Task directions:
Write out exactly what each line says, starting with the first line below and ending on the one with "At the ML-predicted r²SCAN+rVV10 level, P42/mnm".

*** Data for processing ***

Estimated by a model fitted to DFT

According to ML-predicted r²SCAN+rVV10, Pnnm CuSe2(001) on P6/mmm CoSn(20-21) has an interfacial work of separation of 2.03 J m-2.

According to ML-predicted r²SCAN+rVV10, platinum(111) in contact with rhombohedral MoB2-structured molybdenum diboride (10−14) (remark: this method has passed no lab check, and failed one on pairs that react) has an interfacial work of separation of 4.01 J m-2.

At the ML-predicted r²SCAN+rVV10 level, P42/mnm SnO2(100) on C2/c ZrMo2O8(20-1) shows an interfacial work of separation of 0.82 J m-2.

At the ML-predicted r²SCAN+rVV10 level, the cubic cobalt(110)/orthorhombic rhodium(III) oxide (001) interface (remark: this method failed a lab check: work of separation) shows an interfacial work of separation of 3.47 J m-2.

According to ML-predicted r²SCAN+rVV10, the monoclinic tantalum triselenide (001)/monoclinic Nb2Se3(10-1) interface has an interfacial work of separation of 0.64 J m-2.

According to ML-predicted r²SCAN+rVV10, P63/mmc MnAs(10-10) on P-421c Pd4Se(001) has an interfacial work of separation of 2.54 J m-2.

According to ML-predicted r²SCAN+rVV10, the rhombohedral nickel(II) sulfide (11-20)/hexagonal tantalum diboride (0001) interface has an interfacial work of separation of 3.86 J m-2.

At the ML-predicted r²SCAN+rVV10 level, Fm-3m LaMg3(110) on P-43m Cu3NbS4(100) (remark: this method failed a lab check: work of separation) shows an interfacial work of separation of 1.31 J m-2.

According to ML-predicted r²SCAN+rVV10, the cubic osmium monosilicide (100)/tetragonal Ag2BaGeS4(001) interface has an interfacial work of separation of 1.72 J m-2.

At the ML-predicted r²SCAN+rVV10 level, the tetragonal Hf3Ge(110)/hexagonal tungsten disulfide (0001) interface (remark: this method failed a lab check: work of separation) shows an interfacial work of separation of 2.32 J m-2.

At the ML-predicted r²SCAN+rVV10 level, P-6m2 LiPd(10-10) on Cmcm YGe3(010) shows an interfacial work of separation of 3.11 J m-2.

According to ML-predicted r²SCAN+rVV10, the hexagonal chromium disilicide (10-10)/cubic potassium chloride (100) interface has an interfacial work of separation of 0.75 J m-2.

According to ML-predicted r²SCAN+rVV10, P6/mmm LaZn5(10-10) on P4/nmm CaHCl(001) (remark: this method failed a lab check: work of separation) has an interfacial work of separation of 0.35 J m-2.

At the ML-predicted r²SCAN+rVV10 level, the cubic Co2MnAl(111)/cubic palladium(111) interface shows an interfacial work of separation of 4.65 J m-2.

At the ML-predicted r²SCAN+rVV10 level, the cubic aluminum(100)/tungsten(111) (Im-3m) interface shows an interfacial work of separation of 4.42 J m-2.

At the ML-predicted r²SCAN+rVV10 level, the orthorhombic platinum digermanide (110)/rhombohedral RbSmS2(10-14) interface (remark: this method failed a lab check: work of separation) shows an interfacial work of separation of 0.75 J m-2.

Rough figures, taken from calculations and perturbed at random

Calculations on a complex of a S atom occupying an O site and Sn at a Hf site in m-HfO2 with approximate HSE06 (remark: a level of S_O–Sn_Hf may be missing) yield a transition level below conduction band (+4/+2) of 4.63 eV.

***

Task response:
Estimated by a model fitted to DFT

According to ML-predicted r²SCAN+rVV10, Pnnm CuSe2(001) on P6/mmm CoSn(20-21) has an interfacial work of separation of 2.03 J m-2.

According to ML-predicted r²SCAN+rVV10, platinum(111) in contact with rhombohedral MoB2-structured molybdenum diboride (10−14) (remark: this method has passed no lab check, and failed one on pairs that react) has an interfacial work of separation of 4.01 J m-2.

At the ML-predicted r²SCAN+rVV10 level, P42/mnm SnO2(100) on C2/c ZrMo2O8(20-1) shows an interfacial work of separation of 0.82 J m-2.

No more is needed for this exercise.